*Activity*:
Look through the records below for the line with "modulus 46 GPa" and the line with "Task: estimate the ML-r2SCAN result", then return those lines and all lines between, exactly.

Records from a data source:
* * *

Ag2BeSnTe4 in I-42m, (101) surface by an ML model of the study of adsorption in HSE06 (starting from r2SCAN+rVV10's structures) => HSE06 adsorption energy of S 0.17 eV
Na3Ti9Bi2Sb17 in Pn-3, no. 201 by ML-HSE06 with spin-orbit coupling => predicted band gap 0.04 eV
a-Si25.5Na8.2Ti3.7O62.5 by ML-r2SCAN with HSE06's shift (remark: a learned potential made the glass; this method failed a lab check) => predicted E_g (Tauc) 4.68 eV
amorphous Si58Ta42 oxynitride with 29% N by ML-DFT (r2SCAN) (remark: a learned potential made the glass) => predicted band gap E_g including band-tail states 2.49 eV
Estimates, from a fitted model

The room-temperature ML-estimated Poisson's ratio of Ni3.04Al0.88Ta0.068W0.012 is 0.32. The room-temperature ML-estimated average volume per atom of Rb2Zn3P4H4O12 is 14.8 Å³. The room-temperature ML-estimated band gap of LiLa0.25Bi0.75S2 (Fm-3m, cubic) is 1.2 eV. The room-temperature ML-estimated band gap of Zn0.95Be0.05GeAs2 is 1.0 eV.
formula	space group	case	functional	remark	result
tetragonal Ca₂HfTiN₄	P4mm, #99	-	ML-r²SCAN	-	hole polaron effective mass 0.93 m0
monoclinic InAg₄₉TePbS₂₇	P2₁, #4	-	ML-r2SCAN+rVV10	-	minimum lattice thermal conductivity κ_min 0.448 W/(m K)
tetragonal Mn₄HfCo₅	P4/mmm, #123	-	ML-r²SCAN	-	interband ε2 at 3 eV 22.4
triclinic CuAl₃Se₅	P1, #1	-	ML-HSE	-	electronic polarizability volume 31.2 Å³ per formula unit
orthorhombic HoPt₂Si	Pnma, #62	-	ML-r²SCAN	-	bulk resistivity times mean free path along the axis where the product is largest 35.6 ×10⁻¹⁶ Ω m²
triclinic YOH(212)	P1̄, #2	from the bulk band edges	ML-r²SCAN	-	electron affinity 1.76 eV
Y3RuBi	P63/mmc	-	ML-r2SCAN+rVV10	-	ρλ along the most favorable axis 21.6 ×10⁻¹⁶ Ω m²
tetragonal Ca₂H₂Te	I4/mmm, #139	-	ML-HSE	-	estimated minimum direct band gap with spin-orbit coupling 2.48 eV
monoclinic ordered Mg₀.₈Cd₀.₂O	C2/m, #12	-	ML-r²SCAN	-	energy of cohesion 4.79 eV per atom
orthorhombic Co₅Ga₃Ge₂	Cmcm, #63	-	ML-r²SCAN	-	electronic DOS at the Fermi energy 0.529 per eV per atom
HfMnSb2	P-3m1	-	ML-r²SCAN	-	maximum Drude plasma frequency 4.53 eV
Tb4SbCd	F-43m	-	ML-r²SCAN	-	interband ε2 at 1.25 eV 27.1
Sr4Mg3Cd8Ga6	P-62m	-	ML-r²SCAN	-	bulk modulus 46 GPa
triclinic NiGe₂O₅	P1, #1	at a temperature of 300 K	ML-r2SCAN+U	-	phonon frequency below which 90% of the heat is carried 172 cm^-1
trigonal CaPdTeO₆	P312, #149	-	ML-HSE	-	refractive index (RI) 2.09
amorphous Li₀.₄Ga₀.₃₇In₀.₂₃O₁.₁	-	-	ML-r2SCAN with HSE06's shift	a learned potential made the glass; this method failed a lab check	real part of the refractive index at 633 nm 1.896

Predictions of a model fitted to DFT for possibly hypothetical materials:

Q: What does ML-r2SCAN give for Mg2Cu deposited on Cd2SeTe(001)?
A: The interface energy is -0.41 J m⁻².

Q: What does ML-r2SCAN+rVV10 with HSE06 band edges give for a WSi2(101) contact on ZnSe(110) (remark: this method failed a lab check)?
A: The n-type Schottky barrier is 0.55 eV.

Q: What does ML-r2SCAN give for Sr3Y on amorphous HfO2 with 2 O/nm² between them (remark: a learned potential made the glass)?
A: The unrelaxed work of separation is 3.11 J m⁻².

Q: What does ML-r2SCAN+rVV10 give for the Ni(111)–MgO(110) interface (remark: this method failed a lab check)?
A: The work of interfacial separation per unit area is 2.10 J m⁻².

Q: What does ML-r2SCAN give for (WO3)0.64(SnO2)0.36 glass (remark: a learned potential made the glass)?
A: The static relative permittivity is 11.0.

Q: What does ML-r2SCAN+rVV10 with HSE06 band edges give for Pm-3m TbHg(111) on F-43m AlSb(111)B (remark: this method failed a lab check; 4f levels left out)?
A: The n-type Schottky barrier is 0.88 eV.

Task: estimate the ML-r2SCAN result for cesium protactinium fluoride (Cs2PaF7) in C2/c, monoclinic.
Answer: low-frequency dielectric constant 9.5

Task: estimate the ML-r2SCAN+rVV10 on a learned potential's paths result for interstitial Mo diffusion in Mo3AsTe3 in P63/m, hexagonal (path: the easiest).
Answer: E_mig 1.09 eV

* * *

*Exercise response*:
Sr4Mg3Cd8Ga6	P-62m	-	ML-r²SCAN	-	bulk modulus 46 GPa
triclinic NiGe₂O₅	P1, #1	at a temperature of 300 K	ML-r2SCAN+U	-	phonon frequency below which 90% of the heat is carried 172 cm^-1
trigonal CaPdTeO₆	P312, #149	-	ML-HSE	-	refractive index (RI) 2.09
amorphous Li₀.₄Ga₀.₃₇In₀.₂₃O₁.₁	-	-	ML-r2SCAN with HSE06's shift	a learned potential made the glass; this method failed a lab check	real part of the refractive index at 633 nm 1.896

Predictions of a model fitted to DFT for possibly hypothetical materials:

Q: What does ML-r2SCAN give for Mg2Cu deposited on Cd2SeTe(001)?
A: The interface energy is -0.41 J m⁻².

Q: What does ML-r2SCAN+rVV10 with HSE06 band edges give for a WSi2(101) contact on ZnSe(110) (remark: this method failed a lab check)?
A: The n-type Schottky barrier is 0.55 eV.

Q: What does ML-r2SCAN give for Sr3Y on amorphous HfO2 with 2 O/nm² between them (remark: a learned potential made the glass)?
A: The unrelaxed work of separation is 3.11 J m⁻².

Q: What does ML-r2SCAN+rVV10 give for the Ni(111)–MgO(110) interface (remark: this method failed a lab check)?
A: The work of interfacial separation per unit area is 2.10 J m⁻².

Q: What does ML-r2SCAN give for (WO3)0.64(SnO2)0.36 glass (remark: a learned potential made the glass)?
A: The static relative permittivity is 11.0.

Q: What does ML-r2SCAN+rVV10 with HSE06 band edges give for Pm-3m TbHg(111) on F-43m AlSb(111)B (remark: this method failed a lab check; 4f levels left out)?
A: The n-type Schottky barrier is 0.88 eV.

Task: estimate the ML-r2SCAN result for cesium protactinium fluoride (Cs2PaF7) in C2/c, monoclinic.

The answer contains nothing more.